Task item >>
A word-for-word restatement of the whole listing is the expected answer.

Data provided >>
========

| formula | space group | system | theory | lowest Γ-point phonon frequency excluding acoustic modes (imaginary reported as negative) [cm⁻¹] |
|---|---|---|---|---|
| ordered Cd$_{0.25}$Hg$_{0.25}$Zn$_{0.5}$S | I$\bar{4}$2m, #121 | in the MgHgZn$_2$S$_4$ lattice | DFT (PBEsol) | 48.00 |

========

Response area >>
| formula | space group | system | theory | lowest Γ-point phonon frequency excluding acoustic modes (imaginary reported as negative) [cm⁻¹] |
|---|---|---|---|---|
| ordered Cd$_{0.25}$Hg$_{0.25}$Zn$_{0.5}$S | I$\bar{4}$2m, #121 | in the MgHgZn$_2$S$_4$ lattice | DFT (PBEsol) | 48.00 |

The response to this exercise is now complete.